## [About this exercise]
From the data below, please reproduce exactly everything from the line that contains "H -0.677 4.193 17.21" down to the line that contains "H -1.183 3.554 15.605", with both ends included.

## [Extracted records]
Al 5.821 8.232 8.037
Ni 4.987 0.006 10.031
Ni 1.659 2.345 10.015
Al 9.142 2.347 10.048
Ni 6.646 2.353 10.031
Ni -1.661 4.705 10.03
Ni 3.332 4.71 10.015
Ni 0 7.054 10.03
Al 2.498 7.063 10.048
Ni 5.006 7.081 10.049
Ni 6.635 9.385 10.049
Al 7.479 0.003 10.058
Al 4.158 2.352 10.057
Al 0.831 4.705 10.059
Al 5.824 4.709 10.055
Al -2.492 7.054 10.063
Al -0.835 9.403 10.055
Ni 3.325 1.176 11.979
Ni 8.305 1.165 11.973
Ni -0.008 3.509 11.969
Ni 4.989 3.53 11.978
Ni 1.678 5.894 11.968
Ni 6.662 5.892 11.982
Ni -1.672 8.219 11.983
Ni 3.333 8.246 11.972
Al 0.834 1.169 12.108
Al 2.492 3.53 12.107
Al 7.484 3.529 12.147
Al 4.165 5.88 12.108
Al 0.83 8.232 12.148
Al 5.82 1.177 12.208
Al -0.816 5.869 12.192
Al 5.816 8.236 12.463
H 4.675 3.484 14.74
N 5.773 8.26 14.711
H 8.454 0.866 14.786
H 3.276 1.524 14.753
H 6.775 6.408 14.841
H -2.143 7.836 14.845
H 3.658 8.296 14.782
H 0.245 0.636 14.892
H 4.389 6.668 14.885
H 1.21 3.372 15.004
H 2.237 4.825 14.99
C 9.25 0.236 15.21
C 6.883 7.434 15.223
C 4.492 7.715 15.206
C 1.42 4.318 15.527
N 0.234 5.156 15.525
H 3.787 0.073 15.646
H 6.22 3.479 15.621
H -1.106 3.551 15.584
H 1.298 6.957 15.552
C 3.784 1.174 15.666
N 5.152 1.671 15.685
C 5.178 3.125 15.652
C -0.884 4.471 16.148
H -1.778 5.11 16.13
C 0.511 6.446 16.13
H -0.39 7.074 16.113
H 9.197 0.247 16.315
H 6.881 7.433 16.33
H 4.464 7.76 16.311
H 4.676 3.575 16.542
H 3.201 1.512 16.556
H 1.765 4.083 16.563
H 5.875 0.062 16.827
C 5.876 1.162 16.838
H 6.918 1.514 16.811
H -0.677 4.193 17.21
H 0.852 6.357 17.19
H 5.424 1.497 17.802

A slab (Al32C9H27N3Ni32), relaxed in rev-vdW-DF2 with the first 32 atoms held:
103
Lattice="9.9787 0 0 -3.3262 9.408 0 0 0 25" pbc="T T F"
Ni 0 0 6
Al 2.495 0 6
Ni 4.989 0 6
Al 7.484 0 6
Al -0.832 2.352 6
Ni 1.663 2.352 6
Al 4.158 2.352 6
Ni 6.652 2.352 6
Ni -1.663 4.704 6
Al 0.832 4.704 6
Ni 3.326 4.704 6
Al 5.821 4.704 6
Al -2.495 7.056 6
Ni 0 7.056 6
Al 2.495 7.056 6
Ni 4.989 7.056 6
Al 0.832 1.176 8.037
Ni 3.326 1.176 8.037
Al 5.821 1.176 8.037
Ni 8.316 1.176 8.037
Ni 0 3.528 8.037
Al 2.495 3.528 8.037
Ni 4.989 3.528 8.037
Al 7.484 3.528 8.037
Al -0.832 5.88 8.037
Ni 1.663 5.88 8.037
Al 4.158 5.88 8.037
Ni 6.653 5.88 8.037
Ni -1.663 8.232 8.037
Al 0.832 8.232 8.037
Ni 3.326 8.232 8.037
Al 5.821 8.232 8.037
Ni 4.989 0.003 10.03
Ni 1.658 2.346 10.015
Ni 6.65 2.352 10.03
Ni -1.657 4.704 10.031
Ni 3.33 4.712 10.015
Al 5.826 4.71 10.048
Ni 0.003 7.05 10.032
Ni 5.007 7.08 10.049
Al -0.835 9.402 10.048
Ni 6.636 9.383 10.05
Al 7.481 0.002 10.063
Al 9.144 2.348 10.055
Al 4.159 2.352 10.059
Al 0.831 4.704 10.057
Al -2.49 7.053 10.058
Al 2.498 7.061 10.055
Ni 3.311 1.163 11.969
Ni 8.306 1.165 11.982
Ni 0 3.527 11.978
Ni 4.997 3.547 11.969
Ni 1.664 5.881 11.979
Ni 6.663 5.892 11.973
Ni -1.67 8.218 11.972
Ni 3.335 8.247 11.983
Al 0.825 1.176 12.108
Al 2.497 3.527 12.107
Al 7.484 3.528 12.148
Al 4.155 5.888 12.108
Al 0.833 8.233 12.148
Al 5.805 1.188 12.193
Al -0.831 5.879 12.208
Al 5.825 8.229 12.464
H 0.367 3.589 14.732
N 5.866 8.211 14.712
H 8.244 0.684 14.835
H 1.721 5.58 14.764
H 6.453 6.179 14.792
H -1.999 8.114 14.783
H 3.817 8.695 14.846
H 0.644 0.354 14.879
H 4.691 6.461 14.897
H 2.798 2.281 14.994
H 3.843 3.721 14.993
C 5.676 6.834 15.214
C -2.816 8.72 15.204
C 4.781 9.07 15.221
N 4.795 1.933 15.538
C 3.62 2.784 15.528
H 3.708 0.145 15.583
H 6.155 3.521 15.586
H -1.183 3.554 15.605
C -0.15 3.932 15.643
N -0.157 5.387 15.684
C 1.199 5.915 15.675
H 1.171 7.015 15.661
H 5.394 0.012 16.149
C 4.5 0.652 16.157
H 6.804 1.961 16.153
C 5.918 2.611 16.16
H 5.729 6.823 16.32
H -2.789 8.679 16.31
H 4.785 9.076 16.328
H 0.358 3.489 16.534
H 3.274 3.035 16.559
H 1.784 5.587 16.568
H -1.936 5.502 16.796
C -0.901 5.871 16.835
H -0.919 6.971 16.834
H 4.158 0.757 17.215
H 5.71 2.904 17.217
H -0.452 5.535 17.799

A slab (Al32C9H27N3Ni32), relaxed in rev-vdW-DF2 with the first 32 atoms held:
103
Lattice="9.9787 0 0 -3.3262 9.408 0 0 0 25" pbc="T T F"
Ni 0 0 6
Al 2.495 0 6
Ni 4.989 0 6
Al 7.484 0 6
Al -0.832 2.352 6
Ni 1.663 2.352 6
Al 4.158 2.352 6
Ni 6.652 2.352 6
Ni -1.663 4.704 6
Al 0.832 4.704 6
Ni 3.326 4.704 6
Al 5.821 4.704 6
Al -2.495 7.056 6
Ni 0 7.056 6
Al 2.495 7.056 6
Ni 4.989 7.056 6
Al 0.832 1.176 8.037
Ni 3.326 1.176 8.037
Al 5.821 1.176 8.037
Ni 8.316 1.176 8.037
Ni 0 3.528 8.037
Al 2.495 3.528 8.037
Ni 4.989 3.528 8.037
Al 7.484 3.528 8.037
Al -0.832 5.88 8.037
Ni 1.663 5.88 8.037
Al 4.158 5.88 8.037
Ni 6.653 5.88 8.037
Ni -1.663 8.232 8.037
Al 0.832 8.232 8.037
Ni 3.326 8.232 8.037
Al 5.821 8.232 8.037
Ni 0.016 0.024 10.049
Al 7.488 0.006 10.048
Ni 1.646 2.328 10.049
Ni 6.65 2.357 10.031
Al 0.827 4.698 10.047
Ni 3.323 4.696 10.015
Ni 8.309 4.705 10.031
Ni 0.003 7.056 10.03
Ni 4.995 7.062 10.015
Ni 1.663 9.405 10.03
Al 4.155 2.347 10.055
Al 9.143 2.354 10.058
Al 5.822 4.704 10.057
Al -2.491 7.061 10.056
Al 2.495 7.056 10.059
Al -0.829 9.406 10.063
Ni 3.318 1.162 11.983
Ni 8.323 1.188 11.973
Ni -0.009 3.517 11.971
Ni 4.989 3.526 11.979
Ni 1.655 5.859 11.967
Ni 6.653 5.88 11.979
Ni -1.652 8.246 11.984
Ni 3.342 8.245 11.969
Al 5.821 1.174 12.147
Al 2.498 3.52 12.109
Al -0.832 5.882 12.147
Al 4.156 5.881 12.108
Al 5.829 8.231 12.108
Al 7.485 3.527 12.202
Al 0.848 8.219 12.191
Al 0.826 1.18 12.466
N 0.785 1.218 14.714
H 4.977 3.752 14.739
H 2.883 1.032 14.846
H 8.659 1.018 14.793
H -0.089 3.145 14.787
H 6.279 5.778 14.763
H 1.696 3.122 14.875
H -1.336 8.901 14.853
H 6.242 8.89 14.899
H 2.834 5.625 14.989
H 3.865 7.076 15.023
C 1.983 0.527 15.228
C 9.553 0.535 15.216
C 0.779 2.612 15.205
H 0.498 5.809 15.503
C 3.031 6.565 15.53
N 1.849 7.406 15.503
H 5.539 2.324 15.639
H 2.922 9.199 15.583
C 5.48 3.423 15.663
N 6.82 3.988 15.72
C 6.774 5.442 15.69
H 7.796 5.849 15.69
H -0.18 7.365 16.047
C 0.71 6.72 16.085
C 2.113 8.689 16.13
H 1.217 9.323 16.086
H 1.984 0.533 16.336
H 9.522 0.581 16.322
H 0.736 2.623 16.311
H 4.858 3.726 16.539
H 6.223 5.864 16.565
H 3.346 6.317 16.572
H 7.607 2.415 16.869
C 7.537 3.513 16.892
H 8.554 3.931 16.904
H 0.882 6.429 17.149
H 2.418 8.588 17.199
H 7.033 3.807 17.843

## [Result of the exercise]
H -0.677 4.193 17.21
H 0.852 6.357 17.19
H 5.424 1.497 17.802

A slab (Al32C9H27N3Ni32), relaxed in rev-vdW-DF2 with the first 32 atoms held:
103
Lattice="9.9787 0 0 -3.3262 9.408 0 0 0 25" pbc="T T F"
Ni 0 0 6
Al 2.495 0 6
Ni 4.989 0 6
Al 7.484 0 6
Al -0.832 2.352 6
Ni 1.663 2.352 6
Al 4.158 2.352 6
Ni 6.652 2.352 6
Ni -1.663 4.704 6
Al 0.832 4.704 6
Ni 3.326 4.704 6
Al 5.821 4.704 6
Al -2.495 7.056 6
Ni 0 7.056 6
Al 2.495 7.056 6
Ni 4.989 7.056 6
Al 0.832 1.176 8.037
Ni 3.326 1.176 8.037
Al 5.821 1.176 8.037
Ni 8.316 1.176 8.037
Ni 0 3.528 8.037
Al 2.495 3.528 8.037
Ni 4.989 3.528 8.037
Al 7.484 3.528 8.037
Al -0.832 5.88 8.037
Ni 1.663 5.88 8.037
Al 4.158 5.88 8.037
Ni 6.653 5.88 8.037
Ni -1.663 8.232 8.037
Al 0.832 8.232 8.037
Ni 3.326 8.232 8.037
Al 5.821 8.232 8.037
Ni 4.989 0.003 10.03
Ni 1.658 2.346 10.015
Ni 6.65 2.352 10.03
Ni -1.657 4.704 10.031
Ni 3.33 4.712 10.015
Al 5.826 4.71 10.048
Ni 0.003 7.05 10.032
Ni 5.007 7.08 10.049
Al -0.835 9.402 10.048
Ni 6.636 9.383 10.05
Al 7.481 0.002 10.063
Al 9.144 2.348 10.055
Al 4.159 2.352 10.059
Al 0.831 4.704 10.057
Al -2.49 7.053 10.058
Al 2.498 7.061 10.055
Ni 3.311 1.163 11.969
Ni 8.306 1.165 11.982
Ni 0 3.527 11.978
Ni 4.997 3.547 11.969
Ni 1.664 5.881 11.979
Ni 6.663 5.892 11.973
Ni -1.67 8.218 11.972
Ni 3.335 8.247 11.983
Al 0.825 1.176 12.108
Al 2.497 3.527 12.107
Al 7.484 3.528 12.148
Al 4.155 5.888 12.108
Al 0.833 8.233 12.148
Al 5.805 1.188 12.193
Al -0.831 5.879 12.208
Al 5.825 8.229 12.464
H 0.367 3.589 14.732
N 5.866 8.211 14.712
H 8.244 0.684 14.835
H 1.721 5.58 14.764
H 6.453 6.179 14.792
H -1.999 8.114 14.783
H 3.817 8.695 14.846
H 0.644 0.354 14.879
H 4.691 6.461 14.897
H 2.798 2.281 14.994
H 3.843 3.721 14.993
C 5.676 6.834 15.214
C -2.816 8.72 15.204
C 4.781 9.07 15.221
N 4.795 1.933 15.538
C 3.62 2.784 15.528
H 3.708 0.145 15.583
H 6.155 3.521 15.586
H -1.183 3.554 15.605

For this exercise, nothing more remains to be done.